● **Exercise**:
Somewhere below, one line contains "WNa2S4, I-42m, r2SCAN" and a later line contains "C6H14ClNO, P21, r2SCAN". Output those two lines and everything between them exactly, and nothing else.

------------------------------------------------

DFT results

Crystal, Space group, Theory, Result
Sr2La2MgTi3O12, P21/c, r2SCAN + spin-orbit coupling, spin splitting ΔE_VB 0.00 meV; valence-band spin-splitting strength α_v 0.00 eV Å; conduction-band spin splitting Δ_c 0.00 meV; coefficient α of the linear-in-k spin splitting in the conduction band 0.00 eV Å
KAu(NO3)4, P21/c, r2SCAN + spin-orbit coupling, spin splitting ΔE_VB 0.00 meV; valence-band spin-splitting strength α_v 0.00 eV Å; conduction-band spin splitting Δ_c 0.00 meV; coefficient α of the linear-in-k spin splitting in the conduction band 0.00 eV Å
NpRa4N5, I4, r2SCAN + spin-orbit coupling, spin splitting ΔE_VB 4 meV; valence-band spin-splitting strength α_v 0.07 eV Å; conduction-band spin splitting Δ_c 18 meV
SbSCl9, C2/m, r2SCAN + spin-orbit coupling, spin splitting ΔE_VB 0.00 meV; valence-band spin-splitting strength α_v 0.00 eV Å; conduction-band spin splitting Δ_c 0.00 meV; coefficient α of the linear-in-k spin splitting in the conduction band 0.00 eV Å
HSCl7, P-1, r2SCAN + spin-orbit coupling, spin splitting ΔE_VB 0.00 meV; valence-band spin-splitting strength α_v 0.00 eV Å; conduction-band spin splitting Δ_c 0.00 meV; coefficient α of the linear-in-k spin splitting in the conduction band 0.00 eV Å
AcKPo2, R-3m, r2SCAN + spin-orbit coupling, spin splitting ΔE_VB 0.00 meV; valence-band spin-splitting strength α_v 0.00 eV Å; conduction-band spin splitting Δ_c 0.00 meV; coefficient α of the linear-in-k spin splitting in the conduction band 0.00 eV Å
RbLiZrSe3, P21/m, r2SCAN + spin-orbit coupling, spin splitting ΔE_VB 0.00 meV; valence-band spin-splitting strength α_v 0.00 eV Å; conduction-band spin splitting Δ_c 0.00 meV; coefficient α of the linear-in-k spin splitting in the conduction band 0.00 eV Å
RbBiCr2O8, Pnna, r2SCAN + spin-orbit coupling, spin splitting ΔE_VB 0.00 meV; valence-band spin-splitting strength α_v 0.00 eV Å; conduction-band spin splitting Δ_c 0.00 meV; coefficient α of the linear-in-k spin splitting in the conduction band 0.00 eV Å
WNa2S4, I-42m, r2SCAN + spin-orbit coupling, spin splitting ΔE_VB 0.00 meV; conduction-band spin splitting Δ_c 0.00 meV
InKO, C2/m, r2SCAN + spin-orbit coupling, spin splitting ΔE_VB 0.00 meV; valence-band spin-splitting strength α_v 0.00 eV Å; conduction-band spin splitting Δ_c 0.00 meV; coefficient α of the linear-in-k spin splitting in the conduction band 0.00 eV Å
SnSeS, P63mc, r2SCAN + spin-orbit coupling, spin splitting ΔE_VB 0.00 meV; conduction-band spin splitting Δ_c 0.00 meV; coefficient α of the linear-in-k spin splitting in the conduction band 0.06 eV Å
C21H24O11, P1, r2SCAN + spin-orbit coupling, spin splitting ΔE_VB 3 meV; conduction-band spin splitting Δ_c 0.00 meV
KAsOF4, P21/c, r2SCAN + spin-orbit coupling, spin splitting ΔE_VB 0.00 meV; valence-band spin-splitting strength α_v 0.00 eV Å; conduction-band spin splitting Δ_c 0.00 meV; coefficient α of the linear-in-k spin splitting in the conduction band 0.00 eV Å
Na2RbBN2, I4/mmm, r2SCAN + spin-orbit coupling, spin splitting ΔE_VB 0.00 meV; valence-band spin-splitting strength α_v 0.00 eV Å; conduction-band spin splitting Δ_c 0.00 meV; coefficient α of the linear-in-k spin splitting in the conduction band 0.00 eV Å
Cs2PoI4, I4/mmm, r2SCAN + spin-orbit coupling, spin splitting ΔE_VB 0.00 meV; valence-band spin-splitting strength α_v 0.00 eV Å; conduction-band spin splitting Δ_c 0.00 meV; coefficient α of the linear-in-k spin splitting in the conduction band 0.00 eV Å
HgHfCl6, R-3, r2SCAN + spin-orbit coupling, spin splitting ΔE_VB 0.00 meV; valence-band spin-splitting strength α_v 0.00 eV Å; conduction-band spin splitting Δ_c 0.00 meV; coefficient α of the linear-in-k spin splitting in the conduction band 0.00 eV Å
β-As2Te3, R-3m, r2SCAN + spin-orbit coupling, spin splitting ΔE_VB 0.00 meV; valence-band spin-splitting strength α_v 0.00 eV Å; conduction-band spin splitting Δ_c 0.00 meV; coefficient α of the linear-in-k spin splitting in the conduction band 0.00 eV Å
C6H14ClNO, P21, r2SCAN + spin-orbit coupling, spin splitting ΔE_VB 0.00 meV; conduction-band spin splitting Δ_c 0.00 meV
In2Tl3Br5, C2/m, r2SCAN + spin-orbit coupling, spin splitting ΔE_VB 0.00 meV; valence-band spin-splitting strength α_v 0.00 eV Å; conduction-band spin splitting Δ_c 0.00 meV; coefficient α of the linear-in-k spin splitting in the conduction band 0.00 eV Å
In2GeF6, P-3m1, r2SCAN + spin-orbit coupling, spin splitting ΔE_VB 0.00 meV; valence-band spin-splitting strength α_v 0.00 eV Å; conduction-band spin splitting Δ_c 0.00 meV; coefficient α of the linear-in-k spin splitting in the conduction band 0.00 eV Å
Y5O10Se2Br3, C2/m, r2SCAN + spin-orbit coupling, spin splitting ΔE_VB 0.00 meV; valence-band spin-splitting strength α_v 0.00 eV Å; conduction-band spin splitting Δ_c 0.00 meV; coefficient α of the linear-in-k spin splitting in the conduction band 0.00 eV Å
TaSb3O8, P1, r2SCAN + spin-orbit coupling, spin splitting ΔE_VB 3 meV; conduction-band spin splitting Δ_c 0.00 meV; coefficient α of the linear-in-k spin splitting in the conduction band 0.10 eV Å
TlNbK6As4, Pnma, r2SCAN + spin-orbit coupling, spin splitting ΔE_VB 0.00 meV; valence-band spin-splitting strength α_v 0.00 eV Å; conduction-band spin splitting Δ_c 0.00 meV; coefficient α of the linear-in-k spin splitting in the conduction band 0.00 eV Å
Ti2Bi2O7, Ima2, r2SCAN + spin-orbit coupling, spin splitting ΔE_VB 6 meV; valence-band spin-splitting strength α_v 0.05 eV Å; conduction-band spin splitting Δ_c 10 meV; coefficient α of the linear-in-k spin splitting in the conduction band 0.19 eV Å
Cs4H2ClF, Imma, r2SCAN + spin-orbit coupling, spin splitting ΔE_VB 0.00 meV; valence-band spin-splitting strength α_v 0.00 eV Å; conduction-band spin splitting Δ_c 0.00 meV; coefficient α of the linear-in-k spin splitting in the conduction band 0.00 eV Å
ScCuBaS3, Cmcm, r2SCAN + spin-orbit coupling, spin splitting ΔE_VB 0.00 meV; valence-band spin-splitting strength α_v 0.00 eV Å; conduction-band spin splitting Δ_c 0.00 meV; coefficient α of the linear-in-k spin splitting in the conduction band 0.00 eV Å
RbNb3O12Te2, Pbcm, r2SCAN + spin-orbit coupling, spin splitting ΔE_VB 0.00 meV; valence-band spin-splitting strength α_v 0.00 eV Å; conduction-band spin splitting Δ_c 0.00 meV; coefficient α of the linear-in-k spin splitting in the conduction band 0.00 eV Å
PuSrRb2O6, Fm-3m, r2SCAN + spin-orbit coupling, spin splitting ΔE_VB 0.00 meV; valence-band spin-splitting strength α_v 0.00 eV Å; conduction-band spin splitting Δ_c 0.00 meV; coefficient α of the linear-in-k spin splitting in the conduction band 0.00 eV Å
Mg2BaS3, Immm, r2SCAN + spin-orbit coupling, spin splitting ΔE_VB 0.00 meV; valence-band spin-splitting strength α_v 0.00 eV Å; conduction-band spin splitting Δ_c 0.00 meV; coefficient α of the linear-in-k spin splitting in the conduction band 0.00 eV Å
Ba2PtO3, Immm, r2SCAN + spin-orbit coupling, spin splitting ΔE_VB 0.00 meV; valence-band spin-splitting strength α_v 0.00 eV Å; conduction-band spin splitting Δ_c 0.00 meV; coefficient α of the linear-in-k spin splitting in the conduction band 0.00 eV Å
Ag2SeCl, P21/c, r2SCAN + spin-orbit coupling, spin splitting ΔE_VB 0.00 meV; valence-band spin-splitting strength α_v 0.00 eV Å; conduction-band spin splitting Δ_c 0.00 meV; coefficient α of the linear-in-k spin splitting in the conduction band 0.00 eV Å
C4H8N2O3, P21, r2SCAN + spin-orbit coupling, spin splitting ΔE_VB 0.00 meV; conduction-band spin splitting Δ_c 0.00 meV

------------------------------------------------

● **Exercise response**:
WNa2S4, I-42m, r2SCAN + spin-orbit coupling, spin splitting ΔE_VB 0.00 meV; conduction-band spin splitting Δ_c 0.00 meV
InKO, C2/m, r2SCAN + spin-orbit coupling, spin splitting ΔE_VB 0.00 meV; valence-band spin-splitting strength α_v 0.00 eV Å; conduction-band spin splitting Δ_c 0.00 meV; coefficient α of the linear-in-k spin splitting in the conduction band 0.00 eV Å
SnSeS, P63mc, r2SCAN + spin-orbit coupling, spin splitting ΔE_VB 0.00 meV; conduction-band spin splitting Δ_c 0.00 meV; coefficient α of the linear-in-k spin splitting in the conduction band 0.06 eV Å
C21H24O11, P1, r2SCAN + spin-orbit coupling, spin splitting ΔE_VB 3 meV; conduction-band spin splitting Δ_c 0.00 meV
KAsOF4, P21/c, r2SCAN + spin-orbit coupling, spin splitting ΔE_VB 0.00 meV; valence-band spin-splitting strength α_v 0.00 eV Å; conduction-band spin splitting Δ_c 0.00 meV; coefficient α of the linear-in-k spin splitting in the conduction band 0.00 eV Å
Na2RbBN2, I4/mmm, r2SCAN + spin-orbit coupling, spin splitting ΔE_VB 0.00 meV; valence-band spin-splitting strength α_v 0.00 eV Å; conduction-band spin splitting Δ_c 0.00 meV; coefficient α of the linear-in-k spin splitting in the conduction band 0.00 eV Å
Cs2PoI4, I4/mmm, r2SCAN + spin-orbit coupling, spin splitting ΔE_VB 0.00 meV; valence-band spin-splitting strength α_v 0.00 eV Å; conduction-band spin splitting Δ_c 0.00 meV; coefficient α of the linear-in-k spin splitting in the conduction band 0.00 eV Å
HgHfCl6, R-3, r2SCAN + spin-orbit coupling, spin splitting ΔE_VB 0.00 meV; valence-band spin-splitting strength α_v 0.00 eV Å; conduction-band spin splitting Δ_c 0.00 meV; coefficient α of the linear-in-k spin splitting in the conduction band 0.00 eV Å
β-As2Te3, R-3m, r2SCAN + spin-orbit coupling, spin splitting ΔE_VB 0.00 meV; valence-band spin-splitting strength α_v 0.00 eV Å; conduction-band spin splitting Δ_c 0.00 meV; coefficient α of the linear-in-k spin splitting in the conduction band 0.00 eV Å
C6H14ClNO, P21, r2SCAN + spin-orbit coupling, spin splitting ΔE_VB 0.00 meV; conduction-band spin splitting Δ_c 0.00 meV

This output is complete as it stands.